Requirement:
Every line below that includes the word "surface" needs to be copied.

Data extracts:

compound  space group  theory  remark  highest phonon wavenumber at q = 0 (without LO–TO splitting) [cm⁻¹]
orthorhombic Si3Ir4PtRh2  Imm2  ML-DFT-r2SCAN  without LO-TO splitting  397
Ce2Mn3HgC6O21  P21/m  ML-r2SCAN+U  without LO-TO splitting  1553
rhombohedral KMg2BO3Cl2  R32  ML-DFT-r2SCAN  without LO-TO splitting  1257
GdO(OH)  P21/m  ML-DFT-r2SCAN  without LO-TO splitting  3748
monoclinic RhBa2O2I2  C2/m  ML-HSEsol  without LO-TO splitting  649
orthorhombic LaSi  Cmcm  ML-r2SCAN+rVV10  without LO-TO splitting  312
orthorhombic Sb  Cmc21  ML-HSEsol  without LO-TO splitting  173
triclinic Al2ZnSe2S2  P1  ML-r2SCAN+rVV10  without LO-TO splitting  442
LuHf2PbF13  Cmme  ML-DFT-r2SCAN  without LO-TO splitting  609
monoclinic SnFeMgLaO6  Pc  ML-r2SCAN+U  without LO-TO splitting  690
K15Ce5Ho10Te12S18  C2/m  ML-r2SCAN+rVV10  without LO-TO splitting  286
orthorhombic VBe2O4  Imm2  ML-r2SCAN+U  without LO-TO splitting  905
Compound & Space group & Functional & Remark & Result \\
\hline
1L-MoS$_{2}$ supported on NbS$_{2}$ & - & ML-r2SCAN+rVV10 with HSE06 band edges & this method failed a lab check & electron barrier 1.74 eV \\
LiGe$_{2}$Ag$_{3}$ & Cmmm, no. 65 & ML-r2SCAN+rVV10 & - & shear modulus 22.0 GPa \\
a-Ga-Al-O (cation ratio Ga:Al = 72:28) & - & ML-hybrid DFT (HSE06) & a learned potential made the glass & predicted gap with tail states 4.32 eV \\
a-Te$_{28}$Se$_{72}$ & - & ML-r2SCAN+D3 & a learned potential made the glass & predicted gap without tail states 1.16 eV \\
Compound  Symmetry  Functional  Static εr
Ca3MoO6  R-3  ML-hybrid DFT (HSE06)  15.0
Cs5BaAs3S9  P21/c  ML-r²SCAN and r²SCAN+rVV10  7.9
lanthanum tungsten oxide La2WO6  P-4  ML-DFT (r2SCAN)  21.7
LaCu3TeAs4S6  Pmn21  ML-r²SCAN and r²SCAN+rVV10  14.1
Ti6Cd15MoO26F8  P21/c  ML-DFT (r2SCAN)  28.3
yttrium copper aluminum oxide YCu3Al2O6  C2/m  ML-DFT (r2SCAN)  10.6
tantalum molybdenum oxide Ta2Mo4O17  P-1  ML-DFT (r2SCAN)  31.7
bismuth scandium sulfide Bi3ScS6  P21/m  ML-DFT (r2SCAN)  51.9
Rb2Sn4TeI8  I4/m  ML-HSEsol  21.4
Fr3TaO4  P2/c  ML-DFT (r2SCAN)  11.1
NdY3(BO3)4  R32  ML-DFT (r2SCAN)  12.9
LiAlO2  P-4m2  ML-DFT (r2SCAN)  5.95
La3(SiO6)(AsO3)  P63  ML-DFT (r2SCAN)  13.6
yttrium nickel protactinium oxide YNi2PaO6  F-43m  ML-r²SCAN+U, with HSE06's ε∞  16.6
actinium beryllium oxide Ac4Be3O9  R32  ML-r²SCAN and r²SCAN+rVV10  22.9
CsTbSO  P-1  ML-r²SCAN and r²SCAN+rVV10  10.7
cadmium calcium rhodium oxide Cd3CaRhO6  Pmmn  ML-PBEsol+U  18.8
Hg2Cd3SeS4  I-4m2  ML-r²SCAN and r²SCAN+rVV10  13.9
sodium bismuth telluride Na8Bi2Te  Immm  ML-DFT (r2SCAN)  16.3
ordered Nd2Te0.5Se2.5  I-4  ML-r²SCAN and r²SCAN+rVV10  21.2
BaSrLuBiO6  Pc  ML-DFT (r2SCAN)  19.9
indium molybdenum oxide In2MoO6  P1  ML-DFT (r2SCAN)  24.7
Rb2Pb3(CO3)3F2  P63/mmc  ML-r²SCAN and r²SCAN+rVV10  25.2
Na2Zr3O6(O2)  P21/m  ML-r²SCAN0  11.8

A fitted model's guesses for possibly hypothetical materials

| Crystal | Symmetry | Method | Position of filled surface states above the valence band edge [eV] |
|---|---|---|---|
| (110)-oriented triclinic Tb2SrGe4O12 surface | No. 2 | ML-r2SCAN meta-GGA | 0.55 |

A fitted model's guesses for known or invented materials:

Q: What does ML-r²SCAN give for PrUGa5Bi5Ru2 [#123] (remark: 4f moments left out)?
A: The degree of transport spin polarisation is -19 %.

Response box:
| Crystal | Symmetry | Method | Position of filled surface states above the valence band edge [eV] |
| (110)-oriented triclinic Tb2SrGe4O12 surface | No. 2 | ML-r2SCAN meta-GGA | 0.55 |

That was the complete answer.